Your objective >> Give every line of the records exactly, please, from the first up to and including the one containing "Ni 4.535 6.364 12.62".

Provided information >>
=== Begin Enclosure ===

Si -0.567 8.985 8.517
Ni 2.372 1.702 8.731
Ni 9.297 4.863 8.731
Ni 4.015 8.025 8.731
Si 6.102 0.357 8.942
Si 4.499 2.505 8.866
Si 0.82 3.518 8.942
Si -0.783 5.667 8.866
Si 7.745 6.68 8.942
Si 6.142 8.828 8.866
Ni 8.229 1.16 9.077
Ni 2.947 4.321 9.077
Ni -2.336 7.483 9.077
Si 0.603 0.2 9.291
Si 7.528 3.361 9.291
Si 2.246 6.522 9.291
Ni 10.721 1.119 10.028
Ni 5.438 4.28 10.028
Ni 0.156 7.441 10.028
Ni 4.236 0.612 10.296
Ni -1.046 3.773 10.296
Ni 5.879 6.934 10.296
Si 2.147 1.531 11.033
Si 9.072 4.692 11.033
Si 3.789 7.854 11.033
Ni 6.688 0.563 11.205
Ni 1.467 3.765 11.277
Ni 8.335 6.875 11.261
Si 8.829 1.303 11.399
Si 3.645 4.55 11.414
Si -0.14 5.576 11.404
Si -1.739 7.665 11.404
Si 5.118 2.397 11.483
Ni 7.27 3.114 11.477
Si 6.789 8.692 11.513
Ni 0.384 0.007 11.574
Si -0.255 2.224 11.626
Ni 2.044 6.333 11.632
Si 1.316 8.53 11.785
Si 6.549 5.356 11.895
Ni 9.729 3.089 12.558
Ni 4.535 6.364 12.62
Ni -0.873 9.383 12.728
Ni 3.298 2.684 12.942
Ni -1.972 5.719 12.916
Ni 4.929 8.995 12.984
Si 6.513 0.3 13.535
Si 1.181 3.182 13.585
Si 7.789 3.541 13.614
Ni 0.495 5.417 13.577
Si 8.231 6.665 13.588
Ni -0.54 1.744 13.71
Ni 5.758 2.507 13.718
Si 2.734 5.353 13.705
Ni 7.476 8.834 13.731
Si 9.527 1.26 14.027
Si -0.892 7.345 14.04
Ni 1.251 8.09 13.969
Si 1.024 0.21 14.102
Si 4.136 0.906 14.209
Si -1.134 3.913 14.192
Ni 6.397 5.22 14.236
Si 5.806 7.419 14.378
Si 4.444 4.089 14.769
N 9.068 1.877 15.766
H 8.699 4.472 15.845
N 1.342 7.576 15.847
H 7.518 0.499 15.897
H 6.999 2.174 15.898
H 2.027 3.225 15.934
N -0.943 7.329 15.909
H 3.344 8.092 15.872
N 1.365 0.559 15.955
N 3.7 0.845 16.002
N 10.758 3.482 16.005
H 9.185 7.365 16.003
H 11.533 0.217 16.093
N 6.954 5.484 16.114
H 5.684 0.364 16.253
C 7.768 1.489 16.288
N 5.829 7.457 16.268
H 9.332 0.011 16.401
H -0.047 4.95 16.364
H 1.928 4.929 16.364
H 3.069 6.45 16.39
C 9.876 2.617 16.544
C 2.654 7.47 16.453
C 2.509 0.791 16.606
C 2.416 3.983 16.64
N 3.87 4.034 16.552
C 7.948 4.594 16.632
C 0.257 7.332 16.55
C 0.136 0.584 16.739
C -2.168 7.153 16.662
C 4.892 0.813 16.848
H 7.487 3.639 16.889
C -0.601 4.202 16.939
C 6.542 6.47 16.856
H -0.109 1.608 17.044
H -2.283 6.128 17.034
C 5.659 8.647 17.072
H 5.206 1.819 17.16
H 7.711 1.468 17.384
H 0.121 3.54 17.441
H 8.456 4.987 17.524
H -2.227 7.837 17.523
H 2.68 7.796 17.509
H 2.092 3.687 17.645
H 4.716 8.653 17.646
H -3.449 9.432 17.637
H 4.751 0.176 17.731
H -1.19 4.703 17.721
C 4.479 4.091 17.805
H 6.487 8.796 17.778
N 5.603 3.497 18.035
C 0.343 7.029 18.032
C 2.473 1.012 18.106
C 9.839 2.473 18.05
H 0.948 6.127 18.205
C 6.87 6.575 18.331
H 1.551 1.521 18.407
H 3.323 1.622 18.43
H 9.303 1.569 18.353
H 10.858 2.398 18.453
H 9.367 3.334 18.55
H 3.011 5.555 18.494
H -0.639 6.866 18.486
H 7.741 7.23 18.509
H 0.839 7.847 18.578
H 2.51 0.056 18.655
H 7.092 5.596 18.755
C 3.729 4.839 18.903
H 6.024 7.002 18.883
H 7.245 3.337 19.318
C 6.144 3.392 19.366
H 4.443 5.397 19.524
H 3.192 4.152 19.578
H 5.809 2.442 19.831
H 5.883 4.199 20.076

A slab (C20H45N10Ni42Si48), relaxed in rev-vdW-DF2 with the first 51 atoms held:
165
Lattice="12.2077 0 0 -3.6401 9.4845 0 0 0 27.5" pbc="T T F"
Si 10.925 0.632 6
Si 5.643 3.794 6
Si 0.36 6.955 6
Ni 10.224 2.833 6.214
Ni 4.942 5.995 6.214
Ni -0.341 9.156 6.214
Si 5.426 0.475 6.349
Si 0.144 3.637 6.349
Si 7.069 6.798 6.349
Si 1.746 1.488 6.425
Si 8.671 4.65 6.425
Si 3.389 7.811 6.425
Ni 3.874 2.291 6.56
Ni -1.409 5.453 6.56
Ni 5.516 8.614 6.56
Si 8.455 1.331 6.774
Si 3.172 4.492 6.774
Si -2.11 7.654 6.774
Ni 6.365 2.25 7.511
Ni 1.083 5.412 7.511
Ni 8.008 8.573 7.511
Ni -0.119 1.743 7.78
Ni 6.806 4.905 7.78
Ni 1.523 8.066 7.78
Si 9.998 2.662 8.517
Si 4.716 5.824 8.517
Si -0.567 8.985 8.517
Ni 2.372 1.702 8.731
Ni 9.297 4.863 8.731
Ni 4.015 8.025 8.731
Si 6.102 0.357 8.942
Si 4.499 2.505 8.866
Si 0.82 3.518 8.942
Si -0.783 5.667 8.866
Si 7.745 6.68 8.942
Si 6.142 8.828 8.866
Ni 8.229 1.16 9.077
Ni 2.947 4.321 9.077
Ni -2.336 7.483 9.077
Si 0.603 0.2 9.291
Si 7.528 3.361 9.291
Si 2.246 6.522 9.291
Ni 10.721 1.119 10.028
Ni 5.438 4.28 10.028
Ni 0.156 7.441 10.028
Ni 4.236 0.612 10.296
Ni -1.046 3.773 10.296
Ni 5.879 6.934 10.296
Si 2.147 1.531 11.033
Si 9.072 4.692 11.033
Si 3.789 7.854 11.033
Ni 6.688 0.563 11.205
Ni 1.467 3.765 11.277
Ni 8.335 6.875 11.261
Si 8.83 1.303 11.399
Si 3.645 4.55 11.415
Si -0.14 5.576 11.404
Si -1.739 7.666 11.404
Si 5.118 2.397 11.483
Ni 7.27 3.114 11.476
Si 6.79 8.692 11.513
Ni 0.384 0.007 11.574
Si -0.254 2.225 11.626
Ni 2.044 6.333 11.632
Si 1.316 8.53 11.785
Si 6.549 5.356 11.895
Ni 9.729 3.089 12.558
Ni 4.536 6.365 12.621
Ni -0.873 9.383 12.728
Ni 3.299 2.683 12.942
Ni -1.971 5.719 12.916
Ni 4.929 8.995 12.984
Si 6.514 0.301 13.535
Si 1.182 3.183 13.584
Si 7.789 3.541 13.614
Ni 0.495 5.418 13.577
Si 8.232 6.667 13.588
Ni -0.539 1.744 13.71
Ni 5.759 2.507 13.717
Si 2.733 5.358 13.706
Ni 7.477 8.835 13.732
Si 9.528 1.261 14.027
Si -0.891 7.346 14.04
Ni 1.253 8.09 13.969
Si 1.025 0.211 14.102
Si 4.137 0.907 14.209
Si -1.133 3.914 14.192
Ni 6.398 5.221 14.235
Si 5.807 7.42 14.379
Si 4.445 4.092 14.766
N 9.07 1.878 15.767
H 8.701 4.472 15.841
N 1.344 7.578 15.848
H 7.518 0.501 15.897
H 7.001 2.177 15.9
H 2.028 3.229 15.933
N -0.941 7.331 15.909
H 3.346 8.095 15.873
N 1.366 0.561 15.954
N 3.701 0.847 16.002
N 10.76 3.483 16.005
H 9.186 7.367 16.003
H 11.534 0.218 16.093
N 6.959 5.486 16.113
H 5.685 0.366 16.253
C 7.77 1.491 16.288
N 5.832 7.458 16.269
H 9.329 0.011 16.403
H 1.929 4.933 16.365
H -0.046 4.952 16.363
H 3.071 6.454 16.392
C 9.878 2.619 16.544
C 2.656 7.473 16.454
C 2.51 0.794 16.605
C 2.418 3.986 16.639
N 3.872 4.037 16.551
C 7.952 4.595 16.63
C 0.258 7.334 16.551
C 0.137 0.587 16.739
C -2.167 7.157 16.663
C 4.893 0.816 16.847
H 7.49 3.641 16.889
C -0.6 4.204 16.939
C 6.547 6.472 16.856
H -0.109 1.611 17.041
H -2.281 6.133 17.038
C 5.66 8.647 17.074
H 5.207 1.822 17.159
H 7.713 1.469 17.384
H 0.123 3.543 17.441
H 8.463 4.989 17.52
H -2.225 7.843 17.522
H 2.68 7.8 17.51
H 2.095 3.69 17.645
H 4.718 8.651 17.649
H -3.448 9.437 17.638
H 4.752 0.18 17.731
H -1.19 4.705 17.72
C 4.482 4.096 17.803
H 6.489 8.798 17.777
N 5.605 3.502 18.034
C 0.344 7.033 18.033
C 2.473 1.017 18.105
C 9.841 2.474 18.051
H 0.949 6.131 18.207
C 6.88 6.579 18.329
H 1.552 1.528 18.405
H 3.325 1.626 18.429
H 9.308 1.569 18.353
H 10.86 2.403 18.454
H 9.366 3.334 18.55
H 3.011 5.558 18.493
H -0.638 6.869 18.486
H 7.749 7.237 18.504
H 0.839 7.851 18.578
H 2.51 0.061 18.655
H 7.107 5.601 18.753
C 3.732 4.844 18.901
H 6.034 7.003 18.885
H 7.242 3.314 19.318
C 6.144 3.4 19.366
H 4.446 5.404 19.52
H 3.198 4.156 19.579
H 5.782 2.468 19.847
H 5.906 4.225 20.065

A slab (C20H45N10Ni42Si48), relaxed in rev-vdW-DF2 with the first 51 atoms held:
165
Lattice="12.2077 0 0 -3.6401 9.4845 0 0 0 27.5" pbc="T T F"
Si 10.925 0.632 6
Si 5.643 3.794 6
Si 0.36 6.955 6
Ni 10.224 2.833 6.214
Ni 4.942 5.995 6.214
Ni -0.341 9.156 6.214
Si 5.426 0.475 6.349
Si 0.144 3.637 6.349
Si 7.069 6.798 6.349
Si 1.746 1.488 6.425
Si 8.671 4.65 6.425
Si 3.389 7.811 6.425
Ni 3.874 2.291 6.56
Ni -1.409 5.453 6.56
Ni 5.516 8.614 6.56
Si 8.455 1.331 6.774
Si 3.172 4.492 6.774
Si -2.11 7.654 6.774
Ni 6.365 2.25 7.511
Ni 1.083 5.412 7.511
Ni 8.008 8.573 7.511
Ni -0.119 1.743 7.78
Ni 6.806 4.905 7.78
Ni 1.523 8.066 7.78
Si 9.998 2.662 8.517
Si 4.716 5.824 8.517
Si -0.567 8.985 8.517
Ni 2.372 1.702 8.731
Ni 9.297 4.863 8.731
Ni 4.015 8.025 8.731
Si 6.102 0.357 8.942
Si 4.499 2.505 8.866
Si 0.82 3.518 8.942
Si -0.783 5.667 8.866
Si 7.745 6.68 8.942
Si 6.142 8.828 8.866
Ni 8.229 1.16 9.077
Ni 2.947 4.321 9.077
Ni -2.336 7.483 9.077
Si 0.603 0.2 9.291
Si 7.528 3.361 9.291
Si 2.246 6.522 9.291
Ni 10.721 1.119 10.028
Ni 5.438 4.28 10.028
Ni 0.156 7.441 10.028
Ni 4.236 0.612 10.296
Ni -1.046 3.773 10.296
Ni 5.879 6.934 10.296
Si 2.147 1.531 11.033
Si 9.072 4.692 11.033
Si 3.789 7.854 11.033
Ni 6.696 0.588 11.241
Ni 1.414 3.717 11.248
Ni 8.381 6.904 11.215
Si 8.843 1.36 11.378
Si 3.554 4.541 11.409
Si -1.679 7.732 11.407
Si 6.815 8.72 11.393
Ni 0.401 0.01 11.513
Si 5.126 2.402 11.456
Ni 7.296 3.158 11.54
Si -0.103 5.537 11.568
Ni 2.013 6.352 11.64
Si 6.63 5.384 11.731
Si 1.332 8.567 11.726
Si -0.391 2.204 11.893
Ni 9.689 3.105 12.629
Ni 4.449 6.311 12.696
Ni 2.84 -0.001 12.784
Ni 4.928 8.956 12.776
Ni 3.283 2.638 12.904
Ni -1.991 5.876 12.867
Si 1.176 3.513 13.546
Si 8.178 6.715 13.544
Si 6.572 0.336 13.61
Ni 7.448 8.967 13.55
Si 0.871 0.497 13.723
Ni 5.732 2.543 13.661
Si 7.786 3.42 13.811
Ni 6.424 5.186 13.904
Ni 1.23 8.228 13.888
Ni 0.421 5.718 14.016
Si 4.274 4.393 14.081
Si 2.649 6.408 14.125
Si -0.986 7.553 14.063
Si 9.407 0.996 14.186
Ni -0.712 2.075 14.246
Si 5.887 7.461 14.203
Si -1.407 4.242 14.272
Si 4.251 0.955 14.428
H 2.669 2.857 15.433
H 8.983 5.892 15.743
N -1.201 7.515 15.9
H 9.056 8.198 15.938
N 8.856 0.612 15.99
H 1.532 1.665 15.983
N 10.155 4.208 15.996
N 4.385 4.604 15.982
N 0.3 5.788 16.037
N 3.123 6.543 15.964
N 5.92 7.856 16.024
H 1.71 8.069 16.044
H 8.076 2.547 16.061
H 5.547 2.875 16.087
N 3.617 1.176 16.202
C 2.504 2.117 16.223
H 1.814 4.406 16.172
H 6.761 5.973 16.184
N 11.214 2.201 16.271
H 11.678 0.213 16.525
C 9.18 5.142 16.514
C -2.224 8.319 16.52
H -1.952 9.375 16.487
C 3.809 5.617 16.64
C -0.444 6.679 16.648
C 8.068 1.636 16.674
H 8.228 4.625 16.726
C 2.535 7.67 16.656
C 5.516 8.976 16.654
H 7.02 1.308 16.783
C 10.577 3.216 16.81
C 5.213 3.681 16.752
C 1.015 4.795 16.798
C 6.63 6.86 16.819
H 3.249 8.495 16.751
C 11.628 1.12 17.135
H 0.378 3.942 17.063
H 6.116 4.181 17.149
H 7.626 7.224 17.116
H 2.438 2.655 17.175
H 9.508 5.652 17.432
C 4.079 0.874 17.469
H 0.408 1.306 17.582
H 4.669 3.238 17.597
H 2.13 7.418 17.645
H -2.421 8.037 17.565
N 5.313 0.564 17.701
H 8.462 1.886 17.667
H 1.455 5.183 17.727
H 6.092 6.572 17.727
H 10.933 0.944 17.962
C 3.877 5.601 18.154
C -0.446 6.867 18.151
C 5.463 8.914 18.168
C 10.358 3.397 18.299
H 2.055 0.893 18.351
H -0.252 7.922 18.379
H 9.305 3.597 18.539
H 3.275 4.758 18.531
H 4.895 5.425 18.522
H 4.712 8.188 18.507
H 8.864 0.393 18.621
C 3.103 1.009 18.638
H -1.275 4.274 18.636
H 0.323 6.263 18.642
H 3.495 6.518 18.61
H -1.409 6.606 18.615
H 6.432 8.586 18.57
H 10.692 2.54 18.888
H 6.81 0.197 19.099
C 5.723 0.336 19.068
H 3.213 1.994 19.127
H 3.329 0.259 19.406
H 1.634 8.913 19.528
H 5.487 1.183 19.744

=== End Enclosure ===

Output of the exercise >>
Si -0.567 8.985 8.517
Ni 2.372 1.702 8.731
Ni 9.297 4.863 8.731
Ni 4.015 8.025 8.731
Si 6.102 0.357 8.942
Si 4.499 2.505 8.866
Si 0.82 3.518 8.942
Si -0.783 5.667 8.866
Si 7.745 6.68 8.942
Si 6.142 8.828 8.866
Ni 8.229 1.16 9.077
Ni 2.947 4.321 9.077
Ni -2.336 7.483 9.077
Si 0.603 0.2 9.291
Si 7.528 3.361 9.291
Si 2.246 6.522 9.291
Ni 10.721 1.119 10.028
Ni 5.438 4.28 10.028
Ni 0.156 7.441 10.028
Ni 4.236 0.612 10.296
Ni -1.046 3.773 10.296
Ni 5.879 6.934 10.296
Si 2.147 1.531 11.033
Si 9.072 4.692 11.033
Si 3.789 7.854 11.033
Ni 6.688 0.563 11.205
Ni 1.467 3.765 11.277
Ni 8.335 6.875 11.261
Si 8.829 1.303 11.399
Si 3.645 4.55 11.414
Si -0.14 5.576 11.404
Si -1.739 7.665 11.404
Si 5.118 2.397 11.483
Ni 7.27 3.114 11.477
Si 6.789 8.692 11.513
Ni 0.384 0.007 11.574
Si -0.255 2.224 11.626
Ni 2.044 6.333 11.632
Si 1.316 8.53 11.785
Si 6.549 5.356 11.895
Ni 9.729 3.089 12.558
Ni 4.535 6.364 12.62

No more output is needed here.